Where does the word "states" appear in the data? Copy every line that holds it.

Data extracted from a collection:
▬▬▬▬▬▬
cubic LiCl(100) grown on orthorhombic IrGe(101) / ML-r²SCAN+rVV10 (remark: this method failed a lab check) / work of separation: 0.4 J/m²
I4/mmm VNi3(112) on Pnma Cr3C2(001) / ML-r²SCAN+rVV10 (remark: this method failed a lab check) / work of separation: 5.3 J/m²
face-centered cubic Pt(111) grown on rhombohedral CaGa2As2(10-14) / ML-r²SCAN+rVV10 (remark: this method failed a lab check) / work of separation: 2.4 J/m²
cubic AlP(110) grown on orthorhombic InOF(101) / ML-r²SCAN+rVV10 (remark: this method failed a lab check) / work of separation: 1.6 J/m²
face-centered cubic Pt(111) grown on tetragonal Ni3P(110) / ML-r²SCAN+rVV10 (remark: this method failed a lab check) / work of separation: 3.3 J/m²
Pm-3m LuMg(111) on Pm-3m RuAl(110) / ML-r²SCAN+rVV10 (remark: this method failed a lab check) / work of separation: 3.4 J/m²
R-3m Pt2Te3(0001) on P4/nbm BaAl2Te4(100) / ML-r²SCAN+rVV10 (remark: this method failed a lab check) / work of separation: 0.2 J/m²
P3121 GeO2(10-11) on P21/c La2SiO5(10-1) / ML-r²SCAN+rVV10 (remark: this method failed a lab check) / work of separation: 1.5 J/m²
tetragonal Mo3B2(100) grown on rhombohedral YOF(0001) / ML-r²SCAN+rVV10 (remark: this method failed a lab check) / work of separation: 0.8 J/m²
rhombohedral KPrTe2(10-14) grown on tetragonal MnO2(100) / ML-r²SCAN+rVV10 (remark: this method failed a lab check) / work of separation: 1.1 J/m²
body-centered cubic Na(110) grown on orthorhombic Cu3Sn(100) / ML-r²SCAN+rVV10 (remark: this method failed a lab check) / work of separation: 1.2 J/m²
monoclinic HfZrO4(001) [ferroelectric hafnia (100)] grown on orthorhombic SrHfO3(010) / ML-r²SCAN+rVV10 (remark: this method failed a lab check) / work of separation: 2.3 J/m²
cubic NbO(100) grown on cubic PbSe(111) / ML-r²SCAN+rVV10 (remark: this method failed a lab check) / work of separation: 1.9 J/m²
rhombohedral RbTmO2(0001) grown on cubic ZnSe(110) / ML-r²SCAN+rVV10 (remark: this method failed a lab check) / work of separation: 0.2 J/m²
tetragonal TaO2(100) grown on Cu3Au-type VIr3(111) / ML-r²SCAN+rVV10 (remark: this method failed a lab check) / work of separation: 2.9 J/m²
P-3m1 HfTe2(0001) on R3m InSe(0001) / ML-r²SCAN+rVV10 (remark: this method failed a lab check) / work of separation: 0.2 J/m²
tetragonal Sn(100) grown on trigonal Nd2O2S(0001) / ML-r²SCAN+rVV10 (remark: this method failed a lab check) / work of separation: 0.6 J/m²
P3121 GaPO4(0001) on P-3m1 Nd2O2Se(0001) / ML-r²SCAN+rVV10 (remark: this method failed a lab check) / work of separation: 1.8 J/m²
cubic AuZn(100) grown on tetragonal BiOI(001) / ML-r²SCAN+rVV10 (remark: this method failed a lab check) / work of separation: 0.5 J/m²
orthorhombic BeSiN2(010) grown on hexagonal WC(10-10) / ML-r²SCAN+rVV10 (remark: this method failed a lab check) / work of separation: 2.5 J/m²
hexagonal BN(0001) grown on monoclinic VS4(11-1) / ML-r²SCAN+rVV10 (remark: this method failed a lab check) / work of separation: 0.3 J/m²
trigonal La2O3(01-11) grown on orthorhombic LaRhO3(110) / ML-r²SCAN+rVV10 (remark: this method failed a lab check) / work of separation: 1.8 J/m²
cubic perovskite KMgH3(110) grown on cubic ZnTe(110) / ML-r²SCAN+rVV10 (remark: this method failed a lab check) / work of separation: 0.8 J/m²
rhombohedral Bi2Se3(0001) grown on cubic BaF2(111) / ML-r²SCAN+rVV10 (remark: this method failed a lab check) / work of separation: 0.2 J/m²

# Learned estimates of DFT results for real and hypothetical materials (not calculations)

amorphous Ge10Ga3Te87 by ML-r2SCAN+D3 (remark: a learned potential made the glass) → estimated gap without tail states 0.89 eV
non-crystalline Ge0.74Ta0.23Y0.03O1.05N0.7 by ML-r2SCAN meta-GGA (remark: a learned potential made the glass) → estimated band gap including tail states 2.49 eV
Machine-learning estimates for possibly hypothetical materials:

Formula & Space group & Case & Method & Ionisation energy [eV] \\
\hline
monoclinic Sr2Ir2O2S3 (31-1) surface & C2/m & from the bulk band edges & ML-r²SCAN & 4.0 \\
tetragonal PbLaO2Cl (100) surface & I4mm & from the bulk band edges & ML-HSE06 & 5.9 \\
bowieite (Rh2S3) & - & (001) surface plane, from the bulk band edges & ML-HSE06 & 6.3 \\
monoclinic Cs3RhCl6 (001) surface & C2/m & from the bulk band edges & ML-r2SCAN+rVV10 & 5.3 \\
orthorhombic Sr5TaN5 (010) surface & Pbcm & from the bulk band edges & ML-HSE06 & 2.4 \\
monoclinic Ca2CoSeO6 (10-1) surface & P21/c & from the bulk band edges & ML-HSE06 & 6.8 \\
rhombohedral Al3RuO6 (10-17) surface & R3 & from the bulk band edges & ML-HSE06 & 6.3 \\
triclinic La(NH2CrO3)3·H2O (001) surface & P-1 & from the bulk band edges & ML-r2SCAN+rVV10 & 6.5 \\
According to ML-DFT (r2SCAN), Mn6Pt2C (#225) has a bulk modulus of elasticity of 136 GPa.

According to ML-DFT (r2SCAN), SrLa2GeN4 (#63) has a r2SCAN band gap before spin-orbit correction of 1.03 eV.

At the ML-DFT (r2SCAN) level, Sm3NiInS7 (#173) (at T = 300 K) shows a κL along c of 1.74 W/(m K).

At the ML-DFT (r2SCAN) level, UFe4Ni2SbAsW2 (#14) shows a D(EF) with spin-orbit interaction of 0.68 per eV per atom.

At the ML-DFT (r2SCAN) level, Sr2MoIrGa4 (#38) shows an interband ε2 at 0.75 eV of 36.1.

According to ML-r²SCAN+rVV10, the (100) surface of K2Te5 (P212121) has an estimated band gap at the surface of 0.63 eV.

At the ML-DFT (r2SCAN) level, Ca5In5Sn5As6Pt (#187) shows a B/G ratio of 1.98.

At the ML-DFT (r2SCAN) level, Ag4(SeO4)S (#198) shows an atomisation energy per atom of 3.37 eV atom⁻¹.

Task: estimate the ML-r2SCAN+rVV10 with HSE06 band edges result for P41212 SiO2(100) on Cmce KO(110).
Answer: valence-band offset (film minus the substrate) -3.44 eV

Task: estimate the ML-PBEsol result for Sc3V4Ge4 (Immm, #71).
Answer: G 73 GPa

Q: What does ML-r2SCAN+rVV10 with HSE06 band edges give for MoTe2(0001) [P63/mmc] covered by GaF3(01-12) [R-3c]?
A: The valence-band offset (film minus the substrate) is -6.68 eV.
▬▬▬▬▬▬
FINISHED TASK:
amorphous Ge10Ga3Te87 by ML-r2SCAN+D3 (remark: a learned potential made the glass) → estimated gap without tail states 0.89 eV
non-crystalline Ge0.74Ta0.23Y0.03O1.05N0.7 by ML-r2SCAN meta-GGA (remark: a learned potential made the glass) → estimated band gap including tail states 2.49 eV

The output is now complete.